- _Assigned task_
I'd like every line in the following listing that holds "magnetic" copied.

___

First-principles data

HSE06 predicts that P_S in Bi₂AsS₂ in C2/m (Wyckoff position 4i (0.47, 0, 0.76)) has a (1-/0) thermodynamic transition level above the valence band edge of 0.00 eV and a (1-/0) thermodynamic transition level below the conduction band edge of 0.68 eV.

HSE06 predicts that V_Cd–V_Cd in zinc-blende CdTe in F4̄3m (remark: v_Cd–v_Cd can rearrange into a lower defect) has a net spin magnetic moment ms at defect charge -2 of 0 Bohr magnetons and a net spin magnetic moment ms at defect charge -3 of 1 Bohr magnetons.

r2SCAN predicts that Be_Ga–N_O in beta-Ga₂O₃ in C2/m (remark: Be_Ga–N_O(+6) has rearranged away from the named sites; the host may rearrange around Be_Ga–N_O(+6); Be_Ga–N_O(+6) may not be converged; Be_Ga–N_O(+4) has rearranged away from the named sites; Be_Ga–N_O(+4) may not be converged; the host may rearrange around Be_Ga–N_O(+4)) has a (4+/6+) thermodynamic transition level above the valence band edge of -0.44 eV.

r²SCAN with HSE06 band edges predicts that Hᵢ in DyNiBi in F4̄3m (optimal growth conditions for forming the defect) (remark: further charges may be stable) has a charge-state +1 formation energy (EF at the VB maximum) of 1.21 eV and a charge-state -1 formation energy (EF at the VB maximum) of 1.74 eV.

r²SCAN+U predicts that Fe7(PO4)6 in P-1 has a total magnetic moment per atom of 0.00 μB per atom.

r2SCAN predicts that Ag2CrO2(PO4) in C2/m has a calculated band gap Eg of 0.71 eV.

r²SCAN with HSE06 band edges gives Sn on In's site in corundum-type In2O3 in R-3c a (0/1+) thermodynamic transition level above the valence band edge of 2.72 eV and a (0/1+) thermodynamic transition level below the conduction band edge of 0.02 eV.

r²SCAN with HSE06 band edges predicts that Ga on N's site in ScGa7N8 in Cm (site 2a at 0.69 0 0.0) (remark: further charges may be stable) has a (2-/1-) thermodynamic transition level above the valence band edge of 3.15 eV and a (2-/1-) thermodynamic transition level below the conduction band edge of 0.23 eV.

r²SCAN with HSE06 band edges gives Si_B in Ba₃(BO₃)P in P6₃/mmc a (1-/0) thermodynamic transition level above the valence band edge of 1.10 eV and a (1-/0) thermodynamic transition level below the conduction band edge of 1.17 eV.

r²SCAN+rVV10 with HSE06 band edges predicts that V_I in PbIBr in Pnma (optimal growth conditions for forming the defect) (remark: further charges may be stable) has a charge-state +1 formation energy (EF at the VB maximum) of -1.17 eV, a charge-state 0 formation energy (EF at the VB maximum) of 1.23 eV and a charge-state -1 formation energy (EF at the VB maximum) of 3.74 eV.

HSE06 predicts that Se_P–V_In in zinc-blende InP in F4̄3m (remark: Se_P–v_In can rearrange into a lower defect) has a (1-/0) thermodynamic transition level above the valence band edge of 0.43 eV, a (1-/0) thermodynamic transition level below the conduction band edge of 0.92 eV, a (2-/1-) thermodynamic transition level above the valence band edge of 0.70 eV and a (2-/1-) thermodynamic transition level below the conduction band edge of 0.65 eV.

r2SCAN gives the Ti₃Sn(100) surface in Pm3̄m (TiSn-terminated, with 2 Ti beneath) a WF of 4.00 eV.

r²SCAN+U predicts that the CuMoF₆(011) surface in P1̄ (terminated by a half-occupied layer of Cu, with F beneath) has a vertical relaxation of surface copper (negative towards the centre of the slab) of -1.22 Å.

r²SCAN with HSE06 band edges predicts that Hᵢ in Sr₄Cu₂O₇ in P2₁/c has a number of unpaired electrons (q = +1) of 0.00 and a number of unpaired electrons (q = 0) of 1.

r²SCAN+rVV10 predicts that the BiOS(103) surface in I4/mmm (O-terminated, with S beneath, from the bulk band edges) has a conduction band minimum below the vacuum level of 4.56 eV.

r²SCAN with HSE06 band edges predicts that V_Ga in Ga(IO₃)₃ in P6₃ (remark: further charges may be stable) has a (0/1+) thermodynamic transition level above the valence band edge of 2.11 eV, a (0/1+) thermodynamic transition level below the conduction band edge of 2.80 eV, a (3-/0) thermodynamic transition level above the valence band edge of 2.56 eV and a (3-/0) thermodynamic transition level below the conduction band edge of 2.35 eV.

___

- _Exercise solution_
HSE06 predicts that V_Cd–V_Cd in zinc-blende CdTe in F4̄3m (remark: v_Cd–v_Cd can rearrange into a lower defect) has a net spin magnetic moment ms at defect charge -2 of 0 Bohr magnetons and a net spin magnetic moment ms at defect charge -3 of 1 Bohr magnetons.
r²SCAN+U predicts that Fe7(PO4)6 in P-1 has a total magnetic moment per atom of 0.00 μB per atom.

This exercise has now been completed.